* Work task:
Working through the records below, count the lines that include "dimensions". The reply is that number alone.

* Data records:
··········
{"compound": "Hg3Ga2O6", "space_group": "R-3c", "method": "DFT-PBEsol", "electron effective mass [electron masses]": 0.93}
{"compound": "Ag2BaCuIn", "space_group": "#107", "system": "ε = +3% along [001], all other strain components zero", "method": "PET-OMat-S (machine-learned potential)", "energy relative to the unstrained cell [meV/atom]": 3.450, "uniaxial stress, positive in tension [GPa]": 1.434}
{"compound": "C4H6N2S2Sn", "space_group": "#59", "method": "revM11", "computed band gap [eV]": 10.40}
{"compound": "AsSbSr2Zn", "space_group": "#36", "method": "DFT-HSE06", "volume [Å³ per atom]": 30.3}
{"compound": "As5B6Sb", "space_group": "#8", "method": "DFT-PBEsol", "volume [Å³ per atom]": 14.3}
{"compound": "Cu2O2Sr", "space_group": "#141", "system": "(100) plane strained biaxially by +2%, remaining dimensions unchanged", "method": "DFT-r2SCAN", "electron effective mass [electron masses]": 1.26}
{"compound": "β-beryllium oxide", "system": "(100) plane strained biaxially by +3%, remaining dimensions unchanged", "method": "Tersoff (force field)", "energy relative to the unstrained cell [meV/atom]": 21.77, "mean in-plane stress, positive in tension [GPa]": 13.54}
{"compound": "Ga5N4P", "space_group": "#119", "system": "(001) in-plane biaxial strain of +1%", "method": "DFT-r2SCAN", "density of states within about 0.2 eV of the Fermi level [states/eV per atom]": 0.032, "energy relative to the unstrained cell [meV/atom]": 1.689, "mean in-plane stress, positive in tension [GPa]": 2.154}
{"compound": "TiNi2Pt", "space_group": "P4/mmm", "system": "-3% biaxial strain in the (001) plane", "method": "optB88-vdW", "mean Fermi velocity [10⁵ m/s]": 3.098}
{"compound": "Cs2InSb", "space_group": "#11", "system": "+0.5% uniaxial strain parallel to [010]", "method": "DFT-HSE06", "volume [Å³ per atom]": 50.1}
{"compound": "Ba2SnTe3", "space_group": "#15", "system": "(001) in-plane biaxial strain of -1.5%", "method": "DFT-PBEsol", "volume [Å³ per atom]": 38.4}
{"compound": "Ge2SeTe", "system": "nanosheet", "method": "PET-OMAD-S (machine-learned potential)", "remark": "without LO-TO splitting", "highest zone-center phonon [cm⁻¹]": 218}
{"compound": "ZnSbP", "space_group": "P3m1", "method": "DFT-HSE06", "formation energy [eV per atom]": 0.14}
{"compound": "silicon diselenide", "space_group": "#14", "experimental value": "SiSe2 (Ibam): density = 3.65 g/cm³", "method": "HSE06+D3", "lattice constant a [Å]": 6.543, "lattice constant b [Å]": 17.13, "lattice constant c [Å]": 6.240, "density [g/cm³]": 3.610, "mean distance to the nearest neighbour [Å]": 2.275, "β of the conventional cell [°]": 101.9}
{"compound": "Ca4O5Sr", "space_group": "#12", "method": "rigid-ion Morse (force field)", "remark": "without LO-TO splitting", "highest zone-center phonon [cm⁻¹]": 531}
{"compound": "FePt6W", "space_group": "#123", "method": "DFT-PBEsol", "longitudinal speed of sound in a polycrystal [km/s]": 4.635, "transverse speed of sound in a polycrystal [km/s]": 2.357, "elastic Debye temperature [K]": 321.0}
··········
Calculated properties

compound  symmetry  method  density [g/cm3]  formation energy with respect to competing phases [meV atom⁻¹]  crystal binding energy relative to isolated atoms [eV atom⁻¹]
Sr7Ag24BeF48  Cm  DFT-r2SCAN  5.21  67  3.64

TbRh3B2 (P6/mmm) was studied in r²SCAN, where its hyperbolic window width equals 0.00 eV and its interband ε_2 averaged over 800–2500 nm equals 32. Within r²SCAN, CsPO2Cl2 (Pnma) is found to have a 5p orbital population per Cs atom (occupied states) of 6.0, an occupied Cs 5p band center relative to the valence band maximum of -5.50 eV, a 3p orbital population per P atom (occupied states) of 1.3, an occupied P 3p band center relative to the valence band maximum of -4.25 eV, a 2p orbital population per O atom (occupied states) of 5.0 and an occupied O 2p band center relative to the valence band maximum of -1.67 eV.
··········
* Answer:
2